## Prompt
Write out the stretch of lines below that begins at the line with "Surrogate-model predictions for" and ends at the line with "Sc₂Pt contact on", including both, exactly as given and nothing more.

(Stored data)
BEGIN
Learned estimates of DFT results for known or invented materials.

When orthorhombic Ba<sub>18</sub>Ca<sub>6</sub>RuPt<sub>4</sub>Rh<sub>3</sub> (space group #22) is calculated with ML-r2SCAN meta-GGA, the bulk modulus is 17 GPa. We ran ML-r²SCAN+rVV10 on orthorhombic C<sub>13</sub>H<sub>14</sub>Cl<sub>2</sub>CoP<sub>2</sub> (space group #19) and found that its hole mass is 21 m_e. We ran ML-r²SCAN+rVV10 on amorphous In32Ge10Sb10Se48 (remark: a learned potential made the glass) and found that its formation energy is -0.4 eV/atom. When Ba2SrAl2Ge2O10 (space group Cc) (at 300 K) is calculated with ML-r2SCAN meta-GGA, the isotopically pure lattice thermal conductivity is 1.9 W/(m K).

Surrogate-model predictions for known or invented materials.

Formula	Symmetry	Case	Method	Remark	Result
Pt₃Sn(111) coating on La₂SiO₅(100)	-	-	ML-r²SCAN+rVV10 with HSE06 band edges	-	Φ_Bn 3.4 eV
Ta(110) coating on Nb₂O₅(110)	-	-	ML-r²SCAN+rVV10 with HSE06 band edges	-	Φ_Bn 0.2 eV
amorphous Ti₀.₅₇Sr₀.₂₈Si₀.₁₅O₁.₇₂	-	-	an ML model of a learned potential	-	ρ 4.1 g/cm³
Mn₂In₂GeC	C2/m, No. 12	-	ML-r²SCAN	-	shear elastic modulus 38 GPa
orthorhombic SrSnO₃(010)/cubic TiCoSb(100) stack	-	-	ML-r²SCAN+rVV10	this method failed a lab check	work per unit area to separate the interface into two free surfaces 2.4 J m⁻²
Zn2CoSi	P21/m	-	ML-GGA-PBEsol	-	room-temperature resistivity 18 μΩ·cm
Pd(100)–ML SnSe interface	-	-	ML-r²SCAN+rVV10 with HSE06 band edges	this method failed a lab check	Φ_Bn 0.6 eV
TiGe₇O₁₆	P2/m, No. 10	Oᵢ defect	ML-r²SCAN with HSE06 band edges	further charges may be stable	(0/+) level relative to the valence band maximum 0.9 eV
TaN contact on In₂AsP(001)	-	-	ML-r²SCAN	-	interfacial energy -0.4 J m⁻²
ML WS₂–amorphous BaO interface	-	-	ML-r²SCAN with hybrid band edges	a learned potential made the glass; this method failed a lab check	CBO (BaO relative to WS₂) 2.4 eV
PbTiO₃/SrZrO₃ heterojunction on CaZr₀.₇₅Ti₀.₂₅O₃(001)	-	-	an ML model of a dielectric-dependent hybrid with spin–orbit coupling	this method failed a lab check	valence band offset E_v(PbTiO₃) − E_v(SrZrO₃) 1.6 eV
MgHgCd₂Se₄	I-42m, No. 121	Zn_Mg defect	ML-HSE	further charges may be stable	(0/+) level relative to the valence band maximum 0.0 eV
Sc₂Pt contact on AlP(001)	-	-	ML-r²SCAN with HSE06 band edges	this method failed a lab check	Φ_Bn 0.3 eV
PbTiO3/PbHfO3 on CaTiO3(001)	-	-	an ML model of a dielectric-dependent hybrid with spin–orbit coupling	this method failed a lab check	valence band offset E_v(PbTiO₃) − E_v(PbHfO₃) 0.3 eV
LaTaON₂	Pna2₁, No. 33	-	ML-r²SCAN	-	bulk modulus B_0 191 GPa
CoPdAl₂(103)	P4/mmm, No. 123	-	ML-r²SCAN	-	surface energy 2.0 J m⁻²
Sc₃Ta₅O₁₂	Pnma, No. 62	-	ML-r²SCAN	without LO-TO splitting	highest optical phonon frequency at Γ 747 cm^-1
In₂Se₃	Cc, No. 9	Mg_In defect	ML-DD-RSH-CAM	further charges may be stable	(−/0) level relative to the valence band maximum 0.4 eV
Zn₃CuSi₂NiAg₃	P4₂/nmc, No. 137	-	ML-r²SCAN	-	bulk modulus B_0 116 GPa
Ca₅Ta₂As₄Se₃	P-1, No. 2	-	ML-r²SCAN+rVV10	-	plasma frequency ω_p 1.8 eV
P63mc InN(10-10) on I-42m Ag2ZnSnS4(001)	-	-	ML-r²SCAN+rVV10 with HSE06 band edges	-	valence band offset E_v(InN) − E_v(Ag₂ZnSnS₄) -0.1 eV
Cr₂SeC	P6₃/mmc, No. 194	v_Se× defect, Se-rich	ML-r²SCAN	-	formation enthalpy 3.0 eV
Ca₂BN₂H(001)	P4/nmm, No. 129	-	ML-r²SCAN	-	surface energy 0.7 J m⁻²
β-In0.5Ga1.5O3/β-Al0.75In0.5Ga0.75O3 on β-Al0.5Ga1.5O3(−201)	-	-	an ML model of a dielectric-dependent hybrid with spin–orbit coupling	this method failed a lab check	valence band offset E_v(β-In₀.₅Ga₁.₅O₃) − E_v(β-Al₀.₇₅In₀.₅Ga₀.₇₅O₃) 0.0 eV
Within ML-r2SCAN+rVV10, Te4H6N2O6 (space group P-1, No. 2) is found to have a stiffness coefficient c33 of 47 GPa.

# ML estimates

ML-r2SCAN+rVV10 run on amorphous SiSrON (30.6 at.% Si, 9.1 at.% Sr, 40.4 at.% O and 19.9 at.% N) (remark: a learned potential made the glass) finished: mass density = 3.12 g/cm3
ML-r2SCAN+rVV10 run on amorphous aluminum niobium hafnium oxide (Nb/(Al+Nb+Hf) = 0.27, Hf/(Al+Nb+Hf) = 0.15) (remark: a learned potential made the glass) finished: mass density = 4.81 g/cm3
ML-r2SCAN+rVV10 run on amorphous silicon barium zirconium oxide (Si0.79Ba0.11Zr0.1O1.89) (remark: a learned potential made the glass) finished: mass density = 2.93 g/cm3
ML-r2SCAN+rVV10 run on amorphous niobium zirconium hafnium oxide (Zr/(Nb+Zr+Hf) = 0.31, Hf/(Nb+Zr+Hf) = 0.13) (remark: a learned potential made the glass) finished: mass density = 5.31 g/cm3
ML-r2SCAN+rVV10 run on amorphous Te-Se-Ge (26 at.% Se and 25 at.% Ge, balance Te) (remark: a learned potential made the glass) finished: mass density = 4.99 g/cm3
ML-r2SCAN+rVV10 run on amorphous Se-Si-Ge (21 at.% Si and 11 at.% Ge, balance Se) (remark: a learned potential made the glass) finished: mass density = 3.53 g/cm3
ML-r2SCAN+rVV10 run on amorphous indium gallium strontium oxide (Ga/(In+Ga+Sr) = 0.24, Sr/(In+Ga+Sr) = 0.12) (remark: a learned potential made the glass) finished: mass density = 6.21 g/cm3
ML-r2SCAN+rVV10 run on amorphous Sn69La22In9 oxide (remark: a learned potential made the glass) finished: mass density = 6.49 g/cm3
ML-r2SCAN+rVV10 run on amorphous zinc tungsten germanium oxide (W/(Zn+W+Ge) = 0.3, Ge/(Zn+W+Ge) = 0.26) (remark: a learned potential made the glass) finished: mass density = 5.49 g/cm3
ML-DFT (r2SCAN) run on amorphous Co-B-Ta (9 at.% B and 5 at.% Ta, balance Co) (remark: a learned potential made the glass) finished: mass density = 9.40 g/cm3
ML-r2SCAN+rVV10 run on amorphous zirconium hafnium aluminum oxide (Hf/(Zr+Hf+Al) = 0.34, Al/(Zr+Hf+Al) = 0.26) (remark: a learned potential made the glass) finished: mass density = 6.49 g/cm3
ML-r2SCAN+rVV10 run on amorphous indium hafnium silicon gallium oxide (In0.77Hf0.17Si0.03Ga0.03O1.6) (remark: a learned potential made the glass) finished: mass density = 7.19 g/cm3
Machine-learning estimates for real and hypothetical materials (not calculations):

ML-r2SCAN+U run on NiSi2O5 (Pbcn, orthorhombic) finished: magnetization M = 0.00 μ_B/atom
ML-r2SCAN+U run on Ta2Cr2Fe2BiO12 (C2/c, monoclinic) finished: Debye temperature Θ_D based on the mean phonon frequency ⟨ω⟩ = 689 K
ML-r2SCAN+rVV10 run on Na2Pt2In (P-3m1, trigonal) finished: magnetization M = 0.00 μ_B/atom
ML-DFT (r2SCAN) run on Zr6Tl4Cr3Te2Se9S5 (Cm) finished: magnetization M = 0.00 μ_B/atom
END
## Answer for the task
Surrogate-model predictions for known or invented materials.

Formula	Symmetry	Case	Method	Remark	Result
Pt₃Sn(111) coating on La₂SiO₅(100)	-	-	ML-r²SCAN+rVV10 with HSE06 band edges	-	Φ_Bn 3.4 eV
Ta(110) coating on Nb₂O₅(110)	-	-	ML-r²SCAN+rVV10 with HSE06 band edges	-	Φ_Bn 0.2 eV
amorphous Ti₀.₅₇Sr₀.₂₈Si₀.₁₅O₁.₇₂	-	-	an ML model of a learned potential	-	ρ 4.1 g/cm³
Mn₂In₂GeC	C2/m, No. 12	-	ML-r²SCAN	-	shear elastic modulus 38 GPa
orthorhombic SrSnO₃(010)/cubic TiCoSb(100) stack	-	-	ML-r²SCAN+rVV10	this method failed a lab check	work per unit area to separate the interface into two free surfaces 2.4 J m⁻²
Zn2CoSi	P21/m	-	ML-GGA-PBEsol	-	room-temperature resistivity 18 μΩ·cm
Pd(100)–ML SnSe interface	-	-	ML-r²SCAN+rVV10 with HSE06 band edges	this method failed a lab check	Φ_Bn 0.6 eV
TiGe₇O₁₆	P2/m, No. 10	Oᵢ defect	ML-r²SCAN with HSE06 band edges	further charges may be stable	(0/+) level relative to the valence band maximum 0.9 eV
TaN contact on In₂AsP(001)	-	-	ML-r²SCAN	-	interfacial energy -0.4 J m⁻²
ML WS₂–amorphous BaO interface	-	-	ML-r²SCAN with hybrid band edges	a learned potential made the glass; this method failed a lab check	CBO (BaO relative to WS₂) 2.4 eV
PbTiO₃/SrZrO₃ heterojunction on CaZr₀.₇₅Ti₀.₂₅O₃(001)	-	-	an ML model of a dielectric-dependent hybrid with spin–orbit coupling	this method failed a lab check	valence band offset E_v(PbTiO₃) − E_v(SrZrO₃) 1.6 eV
MgHgCd₂Se₄	I-42m, No. 121	Zn_Mg defect	ML-HSE	further charges may be stable	(0/+) level relative to the valence band maximum 0.0 eV
Sc₂Pt contact on AlP(001)	-	-	ML-r²SCAN with HSE06 band edges	this method failed a lab check	Φ_Bn 0.3 eV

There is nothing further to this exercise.